> [EXERCISE INSTRUCTIONS]: Find every line below where the word "oxide" occurs, then give how many you found and nothing else.
───── DATA SECTION ─────
{"formula": "La2IrIn8 intermetallic", "sg": "#123", "xc": "DFT-r2SCAN", "vibrational free energy at 50 K [meV atom⁻¹]": 18, "vibrational free energy at 100 K [meV atom⁻¹]": 10, "vibrational free energy at 200 K [meV atom⁻¹]": -19, "vibrational free energy at 298 K [meV atom⁻¹]": -60, "vibrational free energy at 600 K [meV atom⁻¹]": -231, "vibrational free energy at 1000 K [meV atom⁻¹]": -517}
{"formula": "strontium calcium silicide (SrCa3Si2)", "sg": "#26", "xc": "DFT-r2SCAN", "vibrational free energy at 50 K [meV atom⁻¹]": 29, "vibrational free energy at 100 K [meV atom⁻¹]": 26, "vibrational free energy at 200 K [meV atom⁻¹]": 6, "vibrational free energy at 298 K [meV atom⁻¹]": -24, "vibrational free energy at 600 K [meV atom⁻¹]": -161, "vibrational free energy at 1000 K [meV atom⁻¹]": -401}
{"formula": "K(HF)(H2PO4)", "sg": "#14", "xc": "DFT-r2SCAN", "vibrational free energy at 50 K [meV atom⁻¹]": 140, "vibrational free energy at 100 K [meV atom⁻¹]": 138, "vibrational free energy at 200 K [meV atom⁻¹]": 128, "vibrational free energy at 298 K [meV atom⁻¹]": 113, "vibrational free energy at 600 K [meV atom⁻¹]": 40, "vibrational free energy at 1000 K [meV atom⁻¹]": -102}
{"formula": "V2CAs", "sg": "P63/mmc", "xc": "DFT-r2SCAN", "vibrational free energy at 50 K [meV atom⁻¹]": 60, "vibrational free energy at 100 K [meV atom⁻¹]": 59, "vibrational free energy at 200 K [meV atom⁻¹]": 51, "vibrational free energy at 298 K [meV atom⁻¹]": 34, "vibrational free energy at 600 K [meV atom⁻¹]": -55, "vibrational free energy at 1000 K [meV atom⁻¹]": -228}
{"formula": "AgCuPO4", "sg": "P21/c", "xc": "DFT-r2SCAN", "vibrational free energy at 50 K [meV atom⁻¹]": 75, "vibrational free energy at 100 K [meV atom⁻¹]": 73, "vibrational free energy at 200 K [meV atom⁻¹]": 60, "vibrational free energy at 298 K [meV atom⁻¹]": 41, "vibrational free energy at 600 K [meV atom⁻¹]": -53, "vibrational free energy at 1000 K [meV atom⁻¹]": -231}
{"formula": "barium hafnium ruthenium oxide (Ba4HfRu3O12)", "sg": "#166", "xc": "DFT-r2SCAN", "vibrational free energy at 50 K [meV atom⁻¹]": 56, "vibrational free energy at 100 K [meV atom⁻¹]": 53, "vibrational free energy at 200 K [meV atom⁻¹]": 41, "vibrational free energy at 298 K [meV atom⁻¹]": 20, "vibrational free energy at 600 K [meV atom⁻¹]": -82, "vibrational free energy at 1000 K [meV atom⁻¹]": -273}
{"formula": "Gd3ONSe2", "sg": "#12", "xc": "DFT-r2SCAN", "vibrational free energy at 50 K [meV atom⁻¹]": 39, "vibrational free energy at 100 K [meV atom⁻¹]": 35, "vibrational free energy at 200 K [meV atom⁻¹]": 17, "vibrational free energy at 298 K [meV atom⁻¹]": -10, "vibrational free energy at 600 K [meV atom⁻¹]": -137, "vibrational free energy at 1000 K [meV atom⁻¹]": -363}
{"formula": "Sc7BCl12", "sg": "#146", "xc": "DFT-r2SCAN", "vibrational free energy at 50 K [meV atom⁻¹]": 38, "vibrational free energy at 100 K [meV atom⁻¹]": 36, "vibrational free energy at 200 K [meV atom⁻¹]": 20, "vibrational free energy at 298 K [meV atom⁻¹]": -5, "vibrational free energy at 600 K [meV atom⁻¹]": -124, "vibrational free energy at 1000 K [meV atom⁻¹]": -341}
{"formula": "KAl2Br7", "sg": "P21/c", "xc": "r²SCAN+rVV10", "vibrational free energy at 50 K [meV atom⁻¹]": 25, "vibrational free energy at 100 K [meV atom⁻¹]": 16, "vibrational free energy at 200 K [meV atom⁻¹]": -14, "vibrational free energy at 298 K [meV atom⁻¹]": -55, "vibrational free energy at 600 K [meV atom⁻¹]": -223, "vibrational free energy at 1000 K [meV atom⁻¹]": -505}
{"formula": "Ag2Te2S", "sg": "#12", "xc": "r²SCAN+rVV10", "vibrational free energy at 50 K [meV atom⁻¹]": 18, "vibrational free energy at 100 K [meV atom⁻¹]": 9, "vibrational free energy at 200 K [meV atom⁻¹]": -24, "vibrational free energy at 298 K [meV atom⁻¹]": -68, "vibrational free energy at 600 K [meV atom⁻¹]": -247, "vibrational free energy at 1000 K [meV atom⁻¹]": -545}
{"formula": "Zn(OH)2", "sg": "#19", "xc": "DFT-r2SCAN", "vibrational free energy at 50 K [meV atom⁻¹]": 165, "vibrational free energy at 100 K [meV atom⁻¹]": 163, "vibrational free energy at 200 K [meV atom⁻¹]": 156, "vibrational free energy at 298 K [meV atom⁻¹]": 143, "vibrational free energy at 600 K [meV atom⁻¹]": 78, "vibrational free energy at 1000 K [meV atom⁻¹]": -53}
{"formula": "alpha′-Ag3In", "xc": "DFT-r2SCAN", "vibrational free energy at 50 K [meV atom⁻¹]": 16, "vibrational free energy at 100 K [meV atom⁻¹]": 9, "vibrational free energy at 200 K [meV atom⁻¹]": -22, "vibrational free energy at 298 K [meV atom⁻¹]": -64, "vibrational free energy at 600 K [meV atom⁻¹]": -239, "vibrational free energy at 1000 K [meV atom⁻¹]": -531}
{"formula": "potassium copper gallium fluoride (KCuGaF6)", "sg": "#14", "xc": "DFT-r2SCAN", "vibrational free energy at 50 K [meV atom⁻¹]": 49, "vibrational free energy at 100 K [meV atom⁻¹]": 46, "vibrational free energy at 200 K [meV atom⁻¹]": 32, "vibrational free energy at 298 K [meV atom⁻¹]": 9, "vibrational free energy at 600 K [meV atom⁻¹]": -101, "vibrational free energy at 1000 K [meV atom⁻¹]": -304}
{"formula": "K3OCl", "sg": "#62", "xc": "r²SCAN+rVV10", "vibrational free energy at 50 K [meV atom⁻¹]": 25, "vibrational free energy at 100 K [meV atom⁻¹]": 19, "vibrational free energy at 200 K [meV atom⁻¹]": -6, "vibrational free energy at 298 K [meV atom⁻¹]": -42, "vibrational free energy at 600 K [meV atom⁻¹]": -196, "vibrational free energy at 1000 K [meV atom⁻¹]": -459}
{"formula": "Cd5Te4Se", "sg": "#156", "xc": "r²SCAN+rVV10", "vibrational free energy at 50 K [meV atom⁻¹]": 17, "vibrational free energy at 100 K [meV atom⁻¹]": 8, "vibrational free energy at 200 K [meV atom⁻¹]": -24, "vibrational free energy at 298 K [meV atom⁻¹]": -67, "vibrational free energy at 600 K [meV atom⁻¹]": -245, "vibrational free energy at 1000 K [meV atom⁻¹]": -541}
{"formula": "zinc manganese aluminum selenide (ZnMnAl4Se8)", "sg": "#81", "xc": "r²SCAN+rVV10", "vibrational free energy at 50 K [meV atom⁻¹]": 36, "vibrational free energy at 100 K [meV atom⁻¹]": 32, "vibrational free energy at 200 K [meV atom⁻¹]": 14, "vibrational free energy at 298 K [meV atom⁻¹]": -15, "vibrational free energy at 600 K [meV atom⁻¹]": -145, "vibrational free energy at 1000 K [meV atom⁻¹]": -375}
{"formula": "Sr2Sb2O5", "sg": "#62", "xc": "DFT-r2SCAN", "vibrational free energy at 50 K [meV atom⁻¹]": 51, "vibrational free energy at 100 K [meV atom⁻¹]": 49, "vibrational free energy at 200 K [meV atom⁻¹]": 34, "vibrational free energy at 298 K [meV atom⁻¹]": 11, "vibrational free energy at 600 K [meV atom⁻¹]": -99, "vibrational free energy at 1000 K [meV atom⁻¹]": -302}
{"formula": "Bi2Ge3Te6", "sg": "R3m", "xc": "r²SCAN+rVV10", "vibrational free energy at 50 K [meV atom⁻¹]": 16, "vibrational free energy at 100 K [meV atom⁻¹]": 8, "vibrational free energy at 200 K [meV atom⁻¹]": -24, "vibrational free energy at 298 K [meV atom⁻¹]": -67, "vibrational free energy at 600 K [meV atom⁻¹]": -245, "vibrational free energy at 1000 K [meV atom⁻¹]": -541}
{"formula": "NiGa2S4", "sg": "P-3m1", "xc": "r²SCAN+rVV10", "vibrational free energy at 50 K [meV atom⁻¹]": 43, "vibrational free energy at 100 K [meV atom⁻¹]": 41, "vibrational free energy at 200 K [meV atom⁻¹]": 27, "vibrational free energy at 298 K [meV atom⁻¹]": 4, "vibrational free energy at 600 K [meV atom⁻¹]": -108, "vibrational free energy at 1000 K [meV atom⁻¹]": -315}
{"formula": "zinc chromium iridium oxide (ZnCrIrO6)", "sg": "#102", "xc": "DFT-r2SCAN", "vibrational free energy at 50 K [meV atom⁻¹]": 70, "vibrational free energy at 100 K [meV atom⁻¹]": 69, "vibrational free energy at 200 K [meV atom⁻¹]": 61, "vibrational free energy at 298 K [meV atom⁻¹]": 47, "vibrational free energy at 600 K [meV atom⁻¹]": -32, "vibrational free energy at 1000 K [meV atom⁻¹]": -192}
{"formula": "copper indium fluoride (Cu2InF6)", "sg": "#58", "xc": "DFT-r2SCAN", "vibrational free energy at 50 K [meV atom⁻¹]": 42, "vibrational free energy at 100 K [meV atom⁻¹]": 39, "vibrational free energy at 200 K [meV atom⁻¹]": 23, "vibrational free energy at 298 K [meV atom⁻¹]": -2, "vibrational free energy at 600 K [meV atom⁻¹]": -121, "vibrational free energy at 1000 K [meV atom⁻¹]": -336}
{"formula": "MgZrTeO6", "sg": "#163", "xc": "DFT-r2SCAN", "vibrational free energy at 50 K [meV atom⁻¹]": 72, "vibrational free energy at 100 K [meV atom⁻¹]": 70, "vibrational free energy at 200 K [meV atom⁻¹]": 63, "vibrational free energy at 298 K [meV atom⁻¹]": 48, "vibrational free energy at 600 K [meV atom⁻¹]": -32, "vibrational free energy at 1000 K [meV atom⁻¹]": -192}
{"formula": "magnesium manganese fluoride (MgMnF5)", "sg": "#2", "xc": "r²SCAN+U", "vibrational free energy at 50 K [meV atom⁻¹]": 56, "vibrational free energy at 100 K [meV atom⁻¹]": 54, "vibrational free energy at 200 K [meV atom⁻¹]": 44, "vibrational free energy at 298 K [meV atom⁻¹]": 24, "vibrational free energy at 600 K [meV atom⁻¹]": -72, "vibrational free energy at 1000 K [meV atom⁻¹]": -257}
{"formula": "manganese indium carbide (Mn3InC)", "sg": "#221", "xc": "DFT-r2SCAN", "vibrational free energy at 50 K [meV atom⁻¹]": 46, "vibrational free energy at 100 K [meV atom⁻¹]": 44, "vibrational free energy at 200 K [meV atom⁻¹]": 29, "vibrational free energy at 298 K [meV atom⁻¹]": 6, "vibrational free energy at 600 K [meV atom⁻¹]": -107, "vibrational free energy at 1000 K [meV atom⁻¹]": -314}
{"formula": "Nd3AgSiS7", "sg": "P63", "xc": "DFT-r2SCAN", "vibrational free energy at 50 K [meV atom⁻¹]": 39, "vibrational free energy at 100 K [meV atom⁻¹]": 35, "vibrational free energy at 200 K [meV atom⁻¹]": 18, "vibrational free energy at 298 K [meV atom⁻¹]": -8, "vibrational free energy at 600 K [meV atom⁻¹]": -132, "vibrational free energy at 1000 K [meV atom⁻¹]": -354}
{"formula": "ytterbium iodide (YbI2)", "sg": "#164", "xc": "r²SCAN+rVV10", "vibrational free energy at 50 K [meV atom⁻¹]": 12, "vibrational free energy at 100 K [meV atom⁻¹]": 2, "vibrational free energy at 200 K [meV atom⁻¹]": -34, "vibrational free energy at 298 K [meV atom⁻¹]": -82, "vibrational free energy at 600 K [meV atom⁻¹]": -274, "vibrational free energy at 1000 K [meV atom⁻¹]": -590}
{"formula": "copper nickel manganese oxide (Cu2NiMn3O8)", "sg": "#166", "xc": "r²SCAN+U", "vibrational free energy at 50 K [meV atom⁻¹]": 66, "vibrational free energy at 100 K [meV atom⁻¹]": 64, "vibrational free energy at 200 K [meV atom⁻¹]": 57, "vibrational free energy at 298 K [meV atom⁻¹]": 42, "vibrational free energy at 600 K [meV atom⁻¹]": -40, "vibrational free energy at 1000 K [meV atom⁻¹]": -205}
{"formula": "iron rhodium fluoride (FeRhF6)", "sg": "#148", "xc": "r²SCAN+U", "vibrational free energy at 50 K [meV atom⁻¹]": 58, "vibrational free energy at 100 K [meV atom⁻¹]": 56, "vibrational free energy at 200 K [meV atom⁻¹]": 47, "vibrational free energy at 298 K [meV atom⁻¹]": 29, "vibrational free energy at 600 K [meV atom⁻¹]": -64, "vibrational free energy at 1000 K [meV atom⁻¹]": -244}
{"formula": "Hf(SeO3)2", "sg": "#14", "xc": "DFT-r2SCAN", "vibrational free energy at 50 K [meV atom⁻¹]": 67, "vibrational free energy at 100 K [meV atom⁻¹]": 64, "vibrational free energy at 200 K [meV atom⁻¹]": 51, "vibrational free energy at 298 K [meV atom⁻¹]": 31, "vibrational free energy at 600 K [meV atom⁻¹]": -68, "vibrational free energy at 1000 K [meV atom⁻¹]": -253}
{"formula": "C8H9F8N4NiSb", "sg": "#129", "xc": "r²SCAN+rVV10", "vibrational free energy at 50 K [meV atom⁻¹]": 165, "vibrational free energy at 100 K [meV atom⁻¹]": 163, "vibrational free energy at 200 K [meV atom⁻¹]": 155, "vibrational free energy at 298 K [meV atom⁻¹]": 143, "vibrational free energy at 600 K [meV atom⁻¹]": 81, "vibrational free energy at 1000 K [meV atom⁻¹]": -43}
{"formula": "cesium lutetium fluoride (Cs2LuF5)", "sg": "#12", "xc": "DFT-r2SCAN", "vibrational free energy at 50 K [meV atom⁻¹]": 32, "vibrational free energy at 100 K [meV atom⁻¹]": 26, "vibrational free energy at 200 K [meV atom⁻¹]": 3, "vibrational free energy at 298 K [meV atom⁻¹]": -31, "vibrational free energy at 600 K [meV atom⁻¹]": -177, "vibrational free energy at 1000 K [meV atom⁻¹]": -428}
{"formula": "ruthenium niobium oxide (RuNbO4)", "sg": "#109", "xc": "DFT-r2SCAN", "vibrational free energy at 50 K [meV atom⁻¹]": 71, "vibrational free energy at 100 K [meV atom⁻¹]": 70, "vibrational free energy at 200 K [meV atom⁻¹]": 63, "vibrational free energy at 298 K [meV atom⁻¹]": 49, "vibrational free energy at 600 K [meV atom⁻¹]": -30, "vibrational free energy at 1000 K [meV atom⁻¹]": -189}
─────
> [TASK OUTPUT]: 4